■ **Goal of the exercise**: Copy word for word, please, the lines of the entries below running from the one containing "Cs$_4$Au$_2$PAs (Amm2); r2SCAN" to the one containing "Rb$_2$Ge$_2$Se$_5$ (P2$_1$/c); HSE06", both ends included.

■ **Data for this exercise**:
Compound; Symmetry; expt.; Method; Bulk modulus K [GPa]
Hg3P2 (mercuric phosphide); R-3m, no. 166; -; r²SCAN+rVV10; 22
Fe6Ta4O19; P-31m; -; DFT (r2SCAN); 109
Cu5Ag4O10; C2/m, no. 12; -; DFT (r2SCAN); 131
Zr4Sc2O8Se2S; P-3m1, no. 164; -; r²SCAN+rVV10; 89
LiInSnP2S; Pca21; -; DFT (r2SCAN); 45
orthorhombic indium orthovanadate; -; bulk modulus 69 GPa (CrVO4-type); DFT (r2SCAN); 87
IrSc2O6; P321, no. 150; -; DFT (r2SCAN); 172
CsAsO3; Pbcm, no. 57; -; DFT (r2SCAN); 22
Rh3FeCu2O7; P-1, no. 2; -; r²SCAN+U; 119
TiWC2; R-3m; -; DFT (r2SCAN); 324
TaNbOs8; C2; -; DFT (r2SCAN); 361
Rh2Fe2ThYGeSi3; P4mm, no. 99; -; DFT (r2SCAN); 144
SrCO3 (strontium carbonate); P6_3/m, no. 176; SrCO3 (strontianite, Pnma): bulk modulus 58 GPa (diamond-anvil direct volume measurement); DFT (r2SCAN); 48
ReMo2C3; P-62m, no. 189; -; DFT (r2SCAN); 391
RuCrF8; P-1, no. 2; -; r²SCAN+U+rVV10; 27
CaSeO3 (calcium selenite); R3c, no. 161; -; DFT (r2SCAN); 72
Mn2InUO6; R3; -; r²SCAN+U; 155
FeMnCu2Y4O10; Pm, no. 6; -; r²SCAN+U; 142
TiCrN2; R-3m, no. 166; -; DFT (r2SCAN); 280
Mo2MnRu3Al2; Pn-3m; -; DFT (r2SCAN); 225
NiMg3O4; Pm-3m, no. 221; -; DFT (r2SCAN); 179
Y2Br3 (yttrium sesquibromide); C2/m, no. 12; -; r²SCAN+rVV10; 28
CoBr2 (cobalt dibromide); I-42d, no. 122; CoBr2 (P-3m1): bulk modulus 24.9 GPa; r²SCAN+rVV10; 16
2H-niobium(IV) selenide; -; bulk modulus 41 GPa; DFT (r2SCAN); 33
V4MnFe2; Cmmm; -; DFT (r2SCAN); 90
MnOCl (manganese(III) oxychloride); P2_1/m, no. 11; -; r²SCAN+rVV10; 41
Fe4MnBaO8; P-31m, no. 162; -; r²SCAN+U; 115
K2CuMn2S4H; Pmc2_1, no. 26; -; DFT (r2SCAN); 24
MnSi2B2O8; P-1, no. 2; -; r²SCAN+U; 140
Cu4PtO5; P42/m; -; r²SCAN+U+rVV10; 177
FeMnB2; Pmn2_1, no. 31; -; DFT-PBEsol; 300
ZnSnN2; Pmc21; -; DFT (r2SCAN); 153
...
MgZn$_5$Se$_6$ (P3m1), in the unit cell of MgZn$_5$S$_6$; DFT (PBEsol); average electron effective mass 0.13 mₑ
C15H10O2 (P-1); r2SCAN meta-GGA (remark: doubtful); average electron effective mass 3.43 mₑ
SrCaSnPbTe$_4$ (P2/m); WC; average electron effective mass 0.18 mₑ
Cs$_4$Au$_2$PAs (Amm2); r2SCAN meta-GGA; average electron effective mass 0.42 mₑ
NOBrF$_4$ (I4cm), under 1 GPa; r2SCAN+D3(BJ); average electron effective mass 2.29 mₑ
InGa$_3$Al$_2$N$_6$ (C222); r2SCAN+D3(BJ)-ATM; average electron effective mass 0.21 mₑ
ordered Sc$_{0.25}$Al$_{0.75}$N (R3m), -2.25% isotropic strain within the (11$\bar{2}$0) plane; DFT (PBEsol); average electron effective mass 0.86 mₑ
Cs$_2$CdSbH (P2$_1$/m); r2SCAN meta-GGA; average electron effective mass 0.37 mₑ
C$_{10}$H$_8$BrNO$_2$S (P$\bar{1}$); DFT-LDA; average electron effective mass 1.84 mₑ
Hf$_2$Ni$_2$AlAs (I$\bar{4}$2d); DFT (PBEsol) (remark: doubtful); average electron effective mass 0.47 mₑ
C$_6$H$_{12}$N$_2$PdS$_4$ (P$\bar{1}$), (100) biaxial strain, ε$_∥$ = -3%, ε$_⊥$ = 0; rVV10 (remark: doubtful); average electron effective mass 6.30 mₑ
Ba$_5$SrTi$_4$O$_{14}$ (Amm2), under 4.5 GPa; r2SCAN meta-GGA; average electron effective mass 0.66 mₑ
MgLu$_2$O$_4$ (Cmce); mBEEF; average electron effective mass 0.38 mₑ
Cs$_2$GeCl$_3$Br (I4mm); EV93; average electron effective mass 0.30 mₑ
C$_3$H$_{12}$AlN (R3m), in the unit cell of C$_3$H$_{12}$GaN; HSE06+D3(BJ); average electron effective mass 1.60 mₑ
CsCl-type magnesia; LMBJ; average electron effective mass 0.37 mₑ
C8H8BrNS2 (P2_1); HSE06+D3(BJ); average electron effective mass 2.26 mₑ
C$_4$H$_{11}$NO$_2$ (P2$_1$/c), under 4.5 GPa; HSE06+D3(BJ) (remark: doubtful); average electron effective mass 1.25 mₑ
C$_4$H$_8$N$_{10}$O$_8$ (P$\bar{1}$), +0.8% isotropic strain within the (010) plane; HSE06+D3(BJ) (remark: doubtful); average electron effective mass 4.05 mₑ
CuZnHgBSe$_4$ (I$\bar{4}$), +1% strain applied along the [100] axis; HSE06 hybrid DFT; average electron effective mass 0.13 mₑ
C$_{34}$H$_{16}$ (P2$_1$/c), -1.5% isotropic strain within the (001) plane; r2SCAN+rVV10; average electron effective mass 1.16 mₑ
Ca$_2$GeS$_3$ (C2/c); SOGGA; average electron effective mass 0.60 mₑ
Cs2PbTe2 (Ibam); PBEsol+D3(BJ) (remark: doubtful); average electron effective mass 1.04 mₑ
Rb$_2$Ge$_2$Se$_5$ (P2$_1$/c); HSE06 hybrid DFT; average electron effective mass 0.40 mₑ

■ **Expected answer**:
Cs$_4$Au$_2$PAs (Amm2); r2SCAN meta-GGA; average electron effective mass 0.42 mₑ
NOBrF$_4$ (I4cm), under 1 GPa; r2SCAN+D3(BJ); average electron effective mass 2.29 mₑ
InGa$_3$Al$_2$N$_6$ (C222); r2SCAN+D3(BJ)-ATM; average electron effective mass 0.21 mₑ
ordered Sc$_{0.25}$Al$_{0.75}$N (R3m), -2.25% isotropic strain within the (11$\bar{2}$0) plane; DFT (PBEsol); average electron effective mass 0.86 mₑ
Cs$_2$CdSbH (P2$_1$/m); r2SCAN meta-GGA; average electron effective mass 0.37 mₑ
C$_{10}$H$_8$BrNO$_2$S (P$\bar{1}$); DFT-LDA; average electron effective mass 1.84 mₑ
Hf$_2$Ni$_2$AlAs (I$\bar{4}$2d); DFT (PBEsol) (remark: doubtful); average electron effective mass 0.47 mₑ
C$_6$H$_{12}$N$_2$PdS$_4$ (P$\bar{1}$), (100) biaxial strain, ε$_∥$ = -3%, ε$_⊥$ = 0; rVV10 (remark: doubtful); average electron effective mass 6.30 mₑ
Ba$_5$SrTi$_4$O$_{14}$ (Amm2), under 4.5 GPa; r2SCAN meta-GGA; average electron effective mass 0.66 mₑ
MgLu$_2$O$_4$ (Cmce); mBEEF; average electron effective mass 0.38 mₑ
Cs$_2$GeCl$_3$Br (I4mm); EV93; average electron effective mass 0.30 mₑ
C$_3$H$_{12}$AlN (R3m), in the unit cell of C$_3$H$_{12}$GaN; HSE06+D3(BJ); average electron effective mass 1.60 mₑ
CsCl-type magnesia; LMBJ; average electron effective mass 0.37 mₑ
C8H8BrNS2 (P2_1); HSE06+D3(BJ); average electron effective mass 2.26 mₑ
C$_4$H$_{11}$NO$_2$ (P2$_1$/c), under 4.5 GPa; HSE06+D3(BJ) (remark: doubtful); average electron effective mass 1.25 mₑ
C$_4$H$_8$N$_{10}$O$_8$ (P$\bar{1}$), +0.8% isotropic strain within the (010) plane; HSE06+D3(BJ) (remark: doubtful); average electron effective mass 4.05 mₑ
CuZnHgBSe$_4$ (I$\bar{4}$), +1% strain applied along the [100] axis; HSE06 hybrid DFT; average electron effective mass 0.13 mₑ
C$_{34}$H$_{16}$ (P2$_1$/c), -1.5% isotropic strain within the (001) plane; r2SCAN+rVV10; average electron effective mass 1.16 mₑ
Ca$_2$GeS$_3$ (C2/c); SOGGA; average electron effective mass 0.60 mₑ
Cs2PbTe2 (Ibam); PBEsol+D3(BJ) (remark: doubtful); average electron effective mass 1.04 mₑ
Rb$_2$Ge$_2$Se$_5$ (P2$_1$/c); HSE06 hybrid DFT; average electron effective mass 0.40 mₑ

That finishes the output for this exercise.